EXERCISE
Keep to one stretch of the data below, the lines from the one with "The ML-estimated static" up to and including the one with "Properties predicted by", and return that stretch exactly.

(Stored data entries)
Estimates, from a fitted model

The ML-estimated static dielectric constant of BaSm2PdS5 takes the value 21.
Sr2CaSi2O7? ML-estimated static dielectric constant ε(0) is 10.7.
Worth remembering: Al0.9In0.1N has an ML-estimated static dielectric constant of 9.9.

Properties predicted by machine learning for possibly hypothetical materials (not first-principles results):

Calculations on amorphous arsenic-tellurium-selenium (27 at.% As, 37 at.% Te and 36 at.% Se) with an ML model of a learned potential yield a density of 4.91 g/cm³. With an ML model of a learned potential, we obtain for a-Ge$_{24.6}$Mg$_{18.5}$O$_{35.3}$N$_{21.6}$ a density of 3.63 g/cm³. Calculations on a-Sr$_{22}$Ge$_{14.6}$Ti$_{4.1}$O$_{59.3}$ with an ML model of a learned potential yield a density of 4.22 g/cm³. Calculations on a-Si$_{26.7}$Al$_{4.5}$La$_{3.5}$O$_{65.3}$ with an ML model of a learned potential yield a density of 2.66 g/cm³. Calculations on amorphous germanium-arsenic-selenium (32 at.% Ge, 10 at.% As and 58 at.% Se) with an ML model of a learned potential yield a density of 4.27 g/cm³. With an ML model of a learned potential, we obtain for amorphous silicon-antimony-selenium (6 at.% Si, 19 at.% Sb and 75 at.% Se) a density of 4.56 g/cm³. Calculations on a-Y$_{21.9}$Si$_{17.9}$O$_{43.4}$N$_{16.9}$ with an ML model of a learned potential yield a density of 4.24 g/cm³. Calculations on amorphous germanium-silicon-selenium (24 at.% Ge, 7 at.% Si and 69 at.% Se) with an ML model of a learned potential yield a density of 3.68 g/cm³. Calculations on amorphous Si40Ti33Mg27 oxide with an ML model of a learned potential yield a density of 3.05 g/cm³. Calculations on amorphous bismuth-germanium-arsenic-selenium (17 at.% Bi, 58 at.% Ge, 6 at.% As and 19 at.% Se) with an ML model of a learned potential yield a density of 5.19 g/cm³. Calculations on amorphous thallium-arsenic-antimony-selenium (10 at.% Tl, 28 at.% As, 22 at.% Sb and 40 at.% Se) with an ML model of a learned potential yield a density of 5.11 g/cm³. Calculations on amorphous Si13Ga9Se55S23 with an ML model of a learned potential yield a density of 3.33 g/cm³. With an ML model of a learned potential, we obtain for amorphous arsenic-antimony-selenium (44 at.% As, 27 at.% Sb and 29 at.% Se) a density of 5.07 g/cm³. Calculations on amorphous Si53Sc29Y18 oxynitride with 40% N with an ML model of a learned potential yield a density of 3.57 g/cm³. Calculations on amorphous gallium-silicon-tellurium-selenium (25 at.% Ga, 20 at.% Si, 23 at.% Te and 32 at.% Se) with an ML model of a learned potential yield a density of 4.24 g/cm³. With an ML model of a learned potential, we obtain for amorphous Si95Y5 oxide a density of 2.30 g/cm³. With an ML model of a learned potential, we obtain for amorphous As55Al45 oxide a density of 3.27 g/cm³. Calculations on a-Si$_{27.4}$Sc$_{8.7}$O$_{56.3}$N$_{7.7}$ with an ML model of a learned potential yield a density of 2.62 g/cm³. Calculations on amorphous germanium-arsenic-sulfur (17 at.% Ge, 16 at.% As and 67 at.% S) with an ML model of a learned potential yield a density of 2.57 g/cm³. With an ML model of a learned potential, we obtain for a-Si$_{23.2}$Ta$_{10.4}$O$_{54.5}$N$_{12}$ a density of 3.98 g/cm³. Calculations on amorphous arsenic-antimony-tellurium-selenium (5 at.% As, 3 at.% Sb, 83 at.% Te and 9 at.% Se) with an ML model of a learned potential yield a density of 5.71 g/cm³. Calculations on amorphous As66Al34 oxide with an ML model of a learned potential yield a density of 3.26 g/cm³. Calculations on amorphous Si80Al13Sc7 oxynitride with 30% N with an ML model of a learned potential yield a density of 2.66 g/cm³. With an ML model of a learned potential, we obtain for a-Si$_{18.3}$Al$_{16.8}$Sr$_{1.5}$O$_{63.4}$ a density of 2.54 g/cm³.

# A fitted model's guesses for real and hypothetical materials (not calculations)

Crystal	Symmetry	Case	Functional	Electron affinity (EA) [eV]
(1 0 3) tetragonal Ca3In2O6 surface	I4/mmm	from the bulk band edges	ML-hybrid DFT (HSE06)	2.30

SOLUTION FOR THIS EXERCISE
The ML-estimated static dielectric constant of BaSm2PdS5 takes the value 21.
Sr2CaSi2O7? ML-estimated static dielectric constant ε(0) is 10.7.
Worth remembering: Al0.9In0.1N has an ML-estimated static dielectric constant of 9.9.

Properties predicted by machine learning for possibly hypothetical materials (not first-principles results):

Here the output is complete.